- _Assignment_: Output the data verbatim, with nothing added or dropped.

- _Dataset content_:

At the HSE06@PBE level, neutral Bi_Sb in a sheet of SnBiSbS4 (28-atom simulation cell) (remark: doubtful) shows an ionization potential of 6.13 eV. At the PBEsol level, a thin (001)-oriented layer of sodium thallide (thickness ≈ 8 Å, Ag substituted for the outermost Na) shows a computed band gap of 0.00 eV. At the PBE0@PBE level, a sheet of SnGe2Si3P6 shows an ionization potential of 6.41 eV. According to r2SCAN, P_O in scheelite strontium tungstate [I41/a] (1 in every 16 substituted) has a net spin moment of the cell of 1 μB and a largest spin moment on one atom of 0.326 μB. According to PBEsol, InAlO3 [Cm] has a computed band gap of 1.77 eV. According to PBEsol, ordered SnS1.25Se0.75 [Cm] has a lattice constant a of 12.84 Å, a lattice constant b of 7.422 Å and a lattice constant c of 7.474 Å. As measured, GaAs (F-43m) has an ionisation energy of 5.56 eV. According to PBE+D4, the (11-20) face of wurtzite gallium arsenide (6.0 Å thick film) has an ionization potential of 5.16 eV. According to PBE, the (001) surface of AuAg3 [Pmmn] (5.0 Å film) (remark: doubtful: the k-mesh, or the interpolation on it, may be too coarse) has a density of states within about 0.2 eV of the Fermi level of 0.270 states/eV per atom. At the r2SCAN level, the (10-10) surface of Al5InSb6 [P31m] (13.1 Å film) shows a computed band gap of 1.18 eV. According to PBEsol, the (11-20) face of Si2CGe [R3m] (6.7 Å thick film) has a work function of 4.54 eV. At the PBE level, the (11-20) surface of GaAl4Sb5 [R3m] (6.6 Å film) shows a surface energy of 0.55 J/m². At the PET-OMAD-S (machine-learned potential) level, YScInN3 [Imm2] shows an energy of formation of -1.22 eV per atom.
Simulation summary

1. monoclinic InAl2N3 [Cm, monoclinic], ε_biax = +1.2% in the (010) plane: PBE calculated band gap 1.47 eV
2. GeSiO4 [Cmmm], on the lattice of SnSiO4: r2SCAN ⟨dNN⟩ 1.889 Å, mean Ge-site bond distance (CN = 6) 1.970 Å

- _Response area_:
At the HSE06@PBE level, neutral Bi_Sb in a sheet of SnBiSbS4 (28-atom simulation cell) (remark: doubtful) shows an ionization potential of 6.13 eV. At the PBEsol level, a thin (001)-oriented layer of sodium thallide (thickness ≈ 8 Å, Ag substituted for the outermost Na) shows a computed band gap of 0.00 eV. At the PBE0@PBE level, a sheet of SnGe2Si3P6 shows an ionization potential of 6.41 eV. According to r2SCAN, P_O in scheelite strontium tungstate [I41/a] (1 in every 16 substituted) has a net spin moment of the cell of 1 μB and a largest spin moment on one atom of 0.326 μB. According to PBEsol, InAlO3 [Cm] has a computed band gap of 1.77 eV. According to PBEsol, ordered SnS1.25Se0.75 [Cm] has a lattice constant a of 12.84 Å, a lattice constant b of 7.422 Å and a lattice constant c of 7.474 Å. As measured, GaAs (F-43m) has an ionisation energy of 5.56 eV. According to PBE+D4, the (11-20) face of wurtzite gallium arsenide (6.0 Å thick film) has an ionization potential of 5.16 eV. According to PBE, the (001) surface of AuAg3 [Pmmn] (5.0 Å film) (remark: doubtful: the k-mesh, or the interpolation on it, may be too coarse) has a density of states within about 0.2 eV of the Fermi level of 0.270 states/eV per atom. At the r2SCAN level, the (10-10) surface of Al5InSb6 [P31m] (13.1 Å film) shows a computed band gap of 1.18 eV. According to PBEsol, the (11-20) face of Si2CGe [R3m] (6.7 Å thick film) has a work function of 4.54 eV. At the PBE level, the (11-20) surface of GaAl4Sb5 [R3m] (6.6 Å film) shows a surface energy of 0.55 J/m². At the PET-OMAD-S (machine-learned potential) level, YScInN3 [Imm2] shows an energy of formation of -1.22 eV per atom.
Simulation summary

1. monoclinic InAl2N3 [Cm, monoclinic], ε_biax = +1.2% in the (010) plane: PBE calculated band gap 1.47 eV
2. GeSiO4 [Cmmm], on the lattice of SnSiO4: r2SCAN ⟨dNN⟩ 1.889 Å, mean Ge-site bond distance (CN = 6) 1.970 Å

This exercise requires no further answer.